WHAT YOU WILL DO
Taking the line that contains "Å, c = 3.1 Å |" as the first, copy exactly every line through the last line of the records, and nothing else.

RECORD SET
| compound | unit cell, measured |
|---|---|
| BaTiO3 (tetragonal perovskite, 373 K) | a = 4 Å, c = 4.02 Å |
| LiCaNiF6 (P-31c, LiCaAlF6 type) | a = 5.06 Å |
| ZnPS3 | a = 5.97 Å, b = 10.34 Å, c = 6.76 Å |
| NaPuF4 (P-62m, hexagonal) | a = 6.12 Å, c = 3.75 Å |
| PrO2 (Fm-3m, fluorite, 298 K) | a = 5.39 Å |
| Co3Nb (Fd-3m, C15, 298 K) | a = 6.72 Å |
| Fe2Si7U3 | a = 4.02 Å, b = 24.37 Å, c = 4.03 Å |
| Fe2O3 (powder, maghemite) | a = 8.35 Å |
| Br (Cl type) | a = 6.68 Å, b = 4.49 Å, c = 8.74 Å |
| Zr0.2Hf0.8SiO4 (I41/amd, zircon) | a = 6.58 Å |
| PdO2 (P42/mnm, rutile) | a = 4.48 Å, c = 3.1 Å |
| NaAl(PO4)F (lacroixite, monoclinic) | c = 6.88 Å |
| Bi24Fe2O39 (I23) | a = 10.18 Å |
| RbHg(CN)2Cl(H2O) | a = 4.42 Å, b = 19.04 Å, c = 8.84 Å |
| Mg2Ni (P6222, polycrystal, hexagonal Mg2Ni, microcrystalline) | a = 5.22 Å, c = 13.3 Å |
| FeCr2Se4 (monoclinic, NiAs-related) | a = 6.27 Å |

COMPLETED EXERCISE
| PdO2 (P42/mnm, rutile) | a = 4.48 Å, c = 3.1 Å |
| NaAl(PO4)F (lacroixite, monoclinic) | c = 6.88 Å |
| Bi24Fe2O39 (I23) | a = 10.18 Å |
| RbHg(CN)2Cl(H2O) | a = 4.42 Å, b = 19.04 Å, c = 8.84 Å |
| Mg2Ni (P6222, polycrystal, hexagonal Mg2Ni, microcrystalline) | a = 5.22 Å, c = 13.3 Å |
| FeCr2Se4 (monoclinic, NiAs-related) | a = 6.27 Å |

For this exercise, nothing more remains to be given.